→ **Exercise aim**: The expected output is a verbatim reprint of the lines from the beginning of the data that follows through the line that contains "With Meep, on r²SCAN+rVV10, we obtain for orthorhombic".
*** Exercise input ***
First-principles data

Calculations on tetragonal MgGa (I4_1/a) with Meep, on r²SCAN yield a wire-grid polarizer extinction ratio at 365 nm of 30.4 dB and a wire-grid transmittance T at λ = 365 nm of 80 %.
With Meep, on r²SCAN+rVV10, we obtain for orthorhombic Cu2SnTe2Se (Imm2) a wire-grid polarizer extinction ratio at 365 nm of 22.0 dB and a wire-grid transmittance T at λ = 365 nm of 68 %.
With Meep, on r²SCAN+U with the gap of HSE06, we obtain for β-Cu2V2O7 (C2/c) a wire-grid polarizer extinction ratio at 365 nm of 0.1 dB and a wire-grid transmittance T at λ = 365 nm of 96 %.
With Meep, on r²SCAN with the gap of HSE06, we obtain for monoclinic Ag2CdSnSe3S (Cm) a wire-grid polarizer extinction ratio at 365 nm of 7.5 dB and a wire-grid transmittance T at λ = 365 nm of 82 %.
Calculations on orthorhombic Pd3InSn (Cmcm) with Meep, on r²SCAN yield a wire-grid polarizer extinction ratio at 365 nm of 18.0 dB and a wire-grid transmittance T at λ = 365 nm of 64 %.
With Meep, on r²SCAN+rVV10, we obtain for tetragonal Ba4Bi2I (I-42d) a wire-grid polarizer extinction ratio at 365 nm of 18.7 dB and a wire-grid transmittance T at λ = 365 nm of 69 %.
Calculations on YCu4Si2 (Cmmm) with Meep, on r²SCAN yield a wire-grid polarizer extinction ratio at 365 nm of 26.2 dB and a wire-grid transmittance T at λ = 365 nm of 65 %.
With Meep, on r²SCAN, we obtain for Ta2MnAl3 (R-3m) a wire-grid polarizer extinction ratio at 365 nm of 30.6 dB and a wire-grid transmittance T at λ = 365 nm of 65 %.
***
→ **Written answer**:
First-principles data

Calculations on tetragonal MgGa (I4_1/a) with Meep, on r²SCAN yield a wire-grid polarizer extinction ratio at 365 nm of 30.4 dB and a wire-grid transmittance T at λ = 365 nm of 80 %.
With Meep, on r²SCAN+rVV10, we obtain for orthorhombic Cu2SnTe2Se (Imm2) a wire-grid polarizer extinction ratio at 365 nm of 22.0 dB and a wire-grid transmittance T at λ = 365 nm of 68 %.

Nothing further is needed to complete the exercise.